**PROBLEM DESCRIPTION:**
Each line from the one that contains "V2CoIr & P4/mmm" to the end of the entries must be copied word for word, and only those lines.

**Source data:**
Computed values

Crystal & Symmetry & Theory & Result \\
\hline
hexagonal Y$_{3}$Rh$_{9}$Si$_{2}$Bi$_{3}$ & P$\bar{6}$2m & r2SCAN & average Bader volume per Y atom 14.3 Å3; average Bader volume per Rh atom 19.2 Å3; average Bader volume per Si atom 11.6 Å3; average Bader volume per Bi atom 20.6 Å3 \\
monoclinic CuCaTeO$_{5}$ & C2/c & r2SCAN+U & average Bader volume per Ca atom 12.3 Å3; average Bader volume per Cu atom 11.1 Å3; average Bader volume per Te atom 8.5 Å3; average Bader volume per O atom 13.6 Å3 \\
monoclinic GaMnLa$_{2}$O$_{6}$ & P2$_{1}$/c & r2SCAN+U & average Bader volume per La atom 17.4 Å3; average Bader volume per Mn atom 7.6 Å3; average Bader volume per Ga atom 6.8 Å3; average Bader volume per O atom 11.9 Å3 \\
α-WLa$_{2}$O$_{6}$ & - & r2SCAN & average Bader volume per La atom 18.4 Å3; average Bader volume per W atom 9.0 Å3; average Bader volume per O atom 14.8 Å3 \\
hexagonal Al$_{3}$NiSc$_{2}$ & P6$_{3}$/mmc & r2SCAN & average Bader volume per Sc atom 12.2 Å3; average Bader volume per Ni atom 24.3 Å3; average Bader volume per Al atom 17.0 Å3 \\
monoclinic V$_{5}$Se$_{4}$ & C2/m & r2SCAN & average Bader volume per V atom 11.7 Å3; average Bader volume per Se atom 26.8 Å3 \\
hexagonal Co$_{3}$Zr$_{2}$Ge & P6$_{3}$/mmc & r2SCAN & average Bader volume per Zr atom 13.6 Å3; average Bader volume per Co atom 13.9 Å3; average Bader volume per Ge atom 15.8 Å3 \\
MnRhPt3 & Cmcm & r2SCAN & average Bader volume per Mn atom 9.6 Å3; average Bader volume per Rh atom 14.5 Å3; average Bader volume per Pt atom 16.5 Å3 \\
Zr4Ag5 & I4/mmm & r2SCAN & average Bader volume per Zr atom 17.6 Å3; average Bader volume per Ag atom 21.6 Å3 \\
orthorhombic perovskite RhSmO$_{3}$ & - & r2SCAN & average Bader volume per Sm atom 14.3 Å3; average Bader volume per Rh atom 11.6 Å3; average Bader volume per O atom 11.1 Å3 \\
monoclinic Pt$_{4}$PdMg & P2$_{1}$/m & r2SCAN & average Bader volume per Mg atom 5.0 Å3; average Bader volume per Pd atom 16.2 Å3; average Bader volume per Pt atom 17.6 Å3 \\
hexagonal Pt$_{3}$Ca$_{2}$Si & P6$_{3}$/mmc & r2SCAN & average Bader volume per Ca atom 12.4 Å3; average Bader volume per Pt atom 22.7 Å3; average Bader volume per Si atom 14.4 Å3 \\
tetragonal RhCoFe & I4mm & r2SCAN & average Bader volume per Fe atom 10.4 Å3; average Bader volume per Co atom 11.2 Å3; average Bader volume per Rh atom 15.9 Å3 \\
rhombohedral Ca$_{2}$SrBa$_{4}$ & R$\bar{3}$m & r2SCAN & average Bader volume per Ba atom 52.6 Å3; average Bader volume per Sr atom 53.9 Å3; average Bader volume per Ca atom 62.3 Å3 \\
V2CoIr & P4/mmm & r2SCAN & average Bader volume per V atom 9.6 Å3; average Bader volume per Co atom 12.4 Å3; average Bader volume per Ir atom 19.3 Å3 \\
tetragonal AuRb$_{5}$Br$_{4}$ & I4/mmm & r2SCAN+rVV10 & average Bader volume per Rb atom 29.6 Å3; average Bader volume per Au atom 52.2 Å3; average Bader volume per Br atom 49.0 Å3 \\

**THE COMPLETED TASK:**
V2CoIr & P4/mmm & r2SCAN & average Bader volume per V atom 9.6 Å3; average Bader volume per Co atom 12.4 Å3; average Bader volume per Ir atom 19.3 Å3 \\
tetragonal AuRb$_{5}$Br$_{4}$ & I4/mmm & r2SCAN+rVV10 & average Bader volume per Rb atom 29.6 Å3; average Bader volume per Au atom 52.2 Å3; average Bader volume per Br atom 49.0 Å3 \\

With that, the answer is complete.